**Your objective:**
Copy the records that follow exactly, leaving nothing out.

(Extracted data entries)
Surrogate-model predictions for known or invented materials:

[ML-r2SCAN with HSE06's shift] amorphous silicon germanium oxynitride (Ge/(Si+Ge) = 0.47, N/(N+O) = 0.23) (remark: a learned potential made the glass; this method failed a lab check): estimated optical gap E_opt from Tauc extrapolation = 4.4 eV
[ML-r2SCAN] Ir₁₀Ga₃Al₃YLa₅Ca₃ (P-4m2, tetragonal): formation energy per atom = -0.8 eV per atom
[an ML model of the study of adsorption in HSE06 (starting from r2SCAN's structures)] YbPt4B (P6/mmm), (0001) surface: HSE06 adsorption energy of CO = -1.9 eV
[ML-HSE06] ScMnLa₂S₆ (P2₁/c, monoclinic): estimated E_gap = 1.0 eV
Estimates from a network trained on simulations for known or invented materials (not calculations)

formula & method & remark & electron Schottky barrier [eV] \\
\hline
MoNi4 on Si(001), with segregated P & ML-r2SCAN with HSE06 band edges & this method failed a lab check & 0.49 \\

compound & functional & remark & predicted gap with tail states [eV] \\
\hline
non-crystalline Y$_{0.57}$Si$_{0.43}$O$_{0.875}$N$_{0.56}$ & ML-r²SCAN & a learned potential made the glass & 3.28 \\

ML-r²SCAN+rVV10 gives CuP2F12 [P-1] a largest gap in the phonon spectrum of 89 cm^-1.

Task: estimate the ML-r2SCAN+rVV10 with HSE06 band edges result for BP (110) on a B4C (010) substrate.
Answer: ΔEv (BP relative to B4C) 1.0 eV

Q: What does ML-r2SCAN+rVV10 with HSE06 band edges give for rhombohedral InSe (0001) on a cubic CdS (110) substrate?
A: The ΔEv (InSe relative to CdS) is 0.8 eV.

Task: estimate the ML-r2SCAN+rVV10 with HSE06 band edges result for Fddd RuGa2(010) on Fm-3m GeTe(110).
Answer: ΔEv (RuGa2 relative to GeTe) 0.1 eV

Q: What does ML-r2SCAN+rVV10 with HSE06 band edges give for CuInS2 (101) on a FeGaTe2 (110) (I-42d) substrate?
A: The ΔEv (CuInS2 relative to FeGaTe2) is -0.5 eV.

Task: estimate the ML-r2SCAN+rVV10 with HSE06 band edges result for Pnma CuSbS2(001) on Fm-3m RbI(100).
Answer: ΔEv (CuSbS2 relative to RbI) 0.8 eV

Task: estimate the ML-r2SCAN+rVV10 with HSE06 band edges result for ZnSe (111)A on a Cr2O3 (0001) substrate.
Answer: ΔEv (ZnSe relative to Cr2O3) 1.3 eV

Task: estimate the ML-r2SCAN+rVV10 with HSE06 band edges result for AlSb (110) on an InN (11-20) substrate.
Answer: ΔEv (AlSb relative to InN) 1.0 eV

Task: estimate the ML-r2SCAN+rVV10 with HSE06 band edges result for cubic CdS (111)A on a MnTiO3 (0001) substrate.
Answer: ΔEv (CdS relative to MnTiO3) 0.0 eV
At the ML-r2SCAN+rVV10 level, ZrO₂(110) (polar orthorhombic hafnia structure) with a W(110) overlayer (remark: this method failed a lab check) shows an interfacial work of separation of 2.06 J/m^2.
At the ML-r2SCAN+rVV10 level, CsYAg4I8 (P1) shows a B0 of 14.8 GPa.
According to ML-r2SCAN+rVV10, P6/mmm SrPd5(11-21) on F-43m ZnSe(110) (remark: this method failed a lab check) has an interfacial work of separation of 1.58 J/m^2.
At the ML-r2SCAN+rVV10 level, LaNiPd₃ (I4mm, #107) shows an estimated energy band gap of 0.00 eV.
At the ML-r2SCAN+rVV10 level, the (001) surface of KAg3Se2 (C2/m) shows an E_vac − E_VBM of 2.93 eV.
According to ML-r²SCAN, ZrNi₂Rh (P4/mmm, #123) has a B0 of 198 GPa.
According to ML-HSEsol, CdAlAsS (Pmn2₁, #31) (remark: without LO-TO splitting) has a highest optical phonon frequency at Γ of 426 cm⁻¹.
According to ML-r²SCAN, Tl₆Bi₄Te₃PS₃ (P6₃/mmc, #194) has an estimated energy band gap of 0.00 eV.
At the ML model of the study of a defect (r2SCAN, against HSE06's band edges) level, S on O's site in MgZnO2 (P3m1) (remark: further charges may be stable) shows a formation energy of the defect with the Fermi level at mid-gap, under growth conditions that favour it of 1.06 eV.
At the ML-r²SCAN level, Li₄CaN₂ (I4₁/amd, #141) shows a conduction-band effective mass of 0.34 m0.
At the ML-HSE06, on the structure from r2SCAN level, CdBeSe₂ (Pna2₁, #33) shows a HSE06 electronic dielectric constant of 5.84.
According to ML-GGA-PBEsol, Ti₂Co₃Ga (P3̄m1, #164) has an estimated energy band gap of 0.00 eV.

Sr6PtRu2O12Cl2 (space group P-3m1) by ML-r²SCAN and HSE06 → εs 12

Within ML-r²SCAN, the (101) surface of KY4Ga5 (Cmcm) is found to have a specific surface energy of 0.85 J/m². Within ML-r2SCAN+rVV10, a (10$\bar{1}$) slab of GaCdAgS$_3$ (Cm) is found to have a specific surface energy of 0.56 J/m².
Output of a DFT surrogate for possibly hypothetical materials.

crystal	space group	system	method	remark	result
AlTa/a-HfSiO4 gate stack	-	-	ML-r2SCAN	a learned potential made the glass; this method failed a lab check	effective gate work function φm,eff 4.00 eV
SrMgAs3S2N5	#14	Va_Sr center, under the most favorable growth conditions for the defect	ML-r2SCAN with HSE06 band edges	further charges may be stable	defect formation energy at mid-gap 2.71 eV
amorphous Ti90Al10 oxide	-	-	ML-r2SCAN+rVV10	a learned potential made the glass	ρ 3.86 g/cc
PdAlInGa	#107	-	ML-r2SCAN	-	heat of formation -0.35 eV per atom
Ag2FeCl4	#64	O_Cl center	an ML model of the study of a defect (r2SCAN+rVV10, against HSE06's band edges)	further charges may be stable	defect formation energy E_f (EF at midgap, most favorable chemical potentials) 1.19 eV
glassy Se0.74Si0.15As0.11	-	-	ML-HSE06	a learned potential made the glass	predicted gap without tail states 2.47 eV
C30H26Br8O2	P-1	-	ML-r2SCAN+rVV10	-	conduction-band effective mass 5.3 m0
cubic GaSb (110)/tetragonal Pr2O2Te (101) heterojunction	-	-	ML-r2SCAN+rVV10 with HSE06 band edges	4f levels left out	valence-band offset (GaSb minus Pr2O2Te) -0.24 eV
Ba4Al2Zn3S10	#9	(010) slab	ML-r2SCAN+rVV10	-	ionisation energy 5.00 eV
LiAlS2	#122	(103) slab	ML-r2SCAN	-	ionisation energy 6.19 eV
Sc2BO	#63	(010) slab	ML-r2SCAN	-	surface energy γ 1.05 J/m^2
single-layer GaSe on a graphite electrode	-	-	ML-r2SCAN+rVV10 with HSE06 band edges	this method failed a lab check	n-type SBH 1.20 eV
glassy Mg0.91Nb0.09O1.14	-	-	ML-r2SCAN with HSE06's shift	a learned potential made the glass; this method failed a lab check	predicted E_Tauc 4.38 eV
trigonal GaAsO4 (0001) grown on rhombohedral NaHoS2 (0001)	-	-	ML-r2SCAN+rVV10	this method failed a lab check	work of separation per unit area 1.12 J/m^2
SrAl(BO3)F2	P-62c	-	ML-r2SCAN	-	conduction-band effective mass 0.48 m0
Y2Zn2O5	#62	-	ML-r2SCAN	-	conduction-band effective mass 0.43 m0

**Task answer:**
Surrogate-model predictions for known or invented materials:

[ML-r2SCAN with HSE06's shift] amorphous silicon germanium oxynitride (Ge/(Si+Ge) = 0.47, N/(N+O) = 0.23) (remark: a learned potential made the glass; this method failed a lab check): estimated optical gap E_opt from Tauc extrapolation = 4.4 eV
[ML-r2SCAN] Ir₁₀Ga₃Al₃YLa₅Ca₃ (P-4m2, tetragonal): formation energy per atom = -0.8 eV per atom
[an ML model of the study of adsorption in HSE06 (starting from r2SCAN's structures)] YbPt4B (P6/mmm), (0001) surface: HSE06 adsorption energy of CO = -1.9 eV
[ML-HSE06] ScMnLa₂S₆ (P2₁/c, monoclinic): estimated E_gap = 1.0 eV
Estimates from a network trained on simulations for known or invented materials (not calculations)

formula & method & remark & electron Schottky barrier [eV] \\
\hline
MoNi4 on Si(001), with segregated P & ML-r2SCAN with HSE06 band edges & this method failed a lab check & 0.49 \\

compound & functional & remark & predicted gap with tail states [eV] \\
\hline
non-crystalline Y$_{0.57}$Si$_{0.43}$O$_{0.875}$N$_{0.56}$ & ML-r²SCAN & a learned potential made the glass & 3.28 \\

ML-r²SCAN+rVV10 gives CuP2F12 [P-1] a largest gap in the phonon spectrum of 89 cm^-1.

Task: estimate the ML-r2SCAN+rVV10 with HSE06 band edges result for BP (110) on a B4C (010) substrate.
Answer: ΔEv (BP relative to B4C) 1.0 eV

Q: What does ML-r2SCAN+rVV10 with HSE06 band edges give for rhombohedral InSe (0001) on a cubic CdS (110) substrate?
A: The ΔEv (InSe relative to CdS) is 0.8 eV.

Task: estimate the ML-r2SCAN+rVV10 with HSE06 band edges result for Fddd RuGa2(010) on Fm-3m GeTe(110).
Answer: ΔEv (RuGa2 relative to GeTe) 0.1 eV

Q: What does ML-r2SCAN+rVV10 with HSE06 band edges give for CuInS2 (101) on a FeGaTe2 (110) (I-42d) substrate?
A: The ΔEv (CuInS2 relative to FeGaTe2) is -0.5 eV.

Task: estimate the ML-r2SCAN+rVV10 with HSE06 band edges result for Pnma CuSbS2(001) on Fm-3m RbI(100).
Answer: ΔEv (CuSbS2 relative to RbI) 0.8 eV

Task: estimate the ML-r2SCAN+rVV10 with HSE06 band edges result for ZnSe (111)A on a Cr2O3 (0001) substrate.
Answer: ΔEv (ZnSe relative to Cr2O3) 1.3 eV

Task: estimate the ML-r2SCAN+rVV10 with HSE06 band edges result for AlSb (110) on an InN (11-20) substrate.
Answer: ΔEv (AlSb relative to InN) 1.0 eV

Task: estimate the ML-r2SCAN+rVV10 with HSE06 band edges result for cubic CdS (111)A on a MnTiO3 (0001) substrate.
Answer: ΔEv (CdS relative to MnTiO3) 0.0 eV
At the ML-r2SCAN+rVV10 level, ZrO₂(110) (polar orthorhombic hafnia structure) with a W(110) overlayer (remark: this method failed a lab check) shows an interfacial work of separation of 2.06 J/m^2.
At the ML-r2SCAN+rVV10 level, CsYAg4I8 (P1) shows a B0 of 14.8 GPa.
According to ML-r2SCAN+rVV10, P6/mmm SrPd5(11-21) on F-43m ZnSe(110) (remark: this method failed a lab check) has an interfacial work of separation of 1.58 J/m^2.
At the ML-r2SCAN+rVV10 level, LaNiPd₃ (I4mm, #107) shows an estimated energy band gap of 0.00 eV.
At the ML-r2SCAN+rVV10 level, the (001) surface of KAg3Se2 (C2/m) shows an E_vac − E_VBM of 2.93 eV.
According to ML-r²SCAN, ZrNi₂Rh (P4/mmm, #123) has a B0 of 198 GPa.
According to ML-HSEsol, CdAlAsS (Pmn2₁, #31) (remark: without LO-TO splitting) has a highest optical phonon frequency at Γ of 426 cm⁻¹.
According to ML-r²SCAN, Tl₆Bi₄Te₃PS₃ (P6₃/mmc, #194) has an estimated energy band gap of 0.00 eV.
At the ML model of the study of a defect (r2SCAN, against HSE06's band edges) level, S on O's site in MgZnO2 (P3m1) (remark: further charges may be stable) shows a formation energy of the defect with the Fermi level at mid-gap, under growth conditions that favour it of 1.06 eV.
At the ML-r²SCAN level, Li₄CaN₂ (I4₁/amd, #141) shows a conduction-band effective mass of 0.34 m0.
At the ML-HSE06, on the structure from r2SCAN level, CdBeSe₂ (Pna2₁, #33) shows a HSE06 electronic dielectric constant of 5.84.
According to ML-GGA-PBEsol, Ti₂Co₃Ga (P3̄m1, #164) has an estimated energy band gap of 0.00 eV.

Sr6PtRu2O12Cl2 (space group P-3m1) by ML-r²SCAN and HSE06 → εs 12

Within ML-r²SCAN, the (101) surface of KY4Ga5 (Cmcm) is found to have a specific surface energy of 0.85 J/m². Within ML-r2SCAN+rVV10, a (10$\bar{1}$) slab of GaCdAgS$_3$ (Cm) is found to have a specific surface energy of 0.56 J/m².
Output of a DFT surrogate for possibly hypothetical materials.

crystal	space group	system	method	remark	result
AlTa/a-HfSiO4 gate stack	-	-	ML-r2SCAN	a learned potential made the glass; this method failed a lab check	effective gate work function φm,eff 4.00 eV
SrMgAs3S2N5	#14	Va_Sr center, under the most favorable growth conditions for the defect	ML-r2SCAN with HSE06 band edges	further charges may be stable	defect formation energy at mid-gap 2.71 eV
amorphous Ti90Al10 oxide	-	-	ML-r2SCAN+rVV10	a learned potential made the glass	ρ 3.86 g/cc
PdAlInGa	#107	-	ML-r2SCAN	-	heat of formation -0.35 eV per atom
Ag2FeCl4	#64	O_Cl center	an ML model of the study of a defect (r2SCAN+rVV10, against HSE06's band edges)	further charges may be stable	defect formation energy E_f (EF at midgap, most favorable chemical potentials) 1.19 eV
glassy Se0.74Si0.15As0.11	-	-	ML-HSE06	a learned potential made the glass	predicted gap without tail states 2.47 eV
C30H26Br8O2	P-1	-	ML-r2SCAN+rVV10	-	conduction-band effective mass 5.3 m0
cubic GaSb (110)/tetragonal Pr2O2Te (101) heterojunction	-	-	ML-r2SCAN+rVV10 with HSE06 band edges	4f levels left out	valence-band offset (GaSb minus Pr2O2Te) -0.24 eV
Ba4Al2Zn3S10	#9	(010) slab	ML-r2SCAN+rVV10	-	ionisation energy 5.00 eV
LiAlS2	#122	(103) slab	ML-r2SCAN	-	ionisation energy 6.19 eV
Sc2BO	#63	(010) slab	ML-r2SCAN	-	surface energy γ 1.05 J/m^2
single-layer GaSe on a graphite electrode	-	-	ML-r2SCAN+rVV10 with HSE06 band edges	this method failed a lab check	n-type SBH 1.20 eV
glassy Mg0.91Nb0.09O1.14	-	-	ML-r2SCAN with HSE06's shift	a learned potential made the glass; this method failed a lab check	predicted E_Tauc 4.38 eV
trigonal GaAsO4 (0001) grown on rhombohedral NaHoS2 (0001)	-	-	ML-r2SCAN+rVV10	this method failed a lab check	work of separation per unit area 1.12 J/m^2
SrAl(BO3)F2	P-62c	-	ML-r2SCAN	-	conduction-band effective mass 0.48 m0
Y2Zn2O5	#62	-	ML-r2SCAN	-	conduction-band effective mass 0.43 m0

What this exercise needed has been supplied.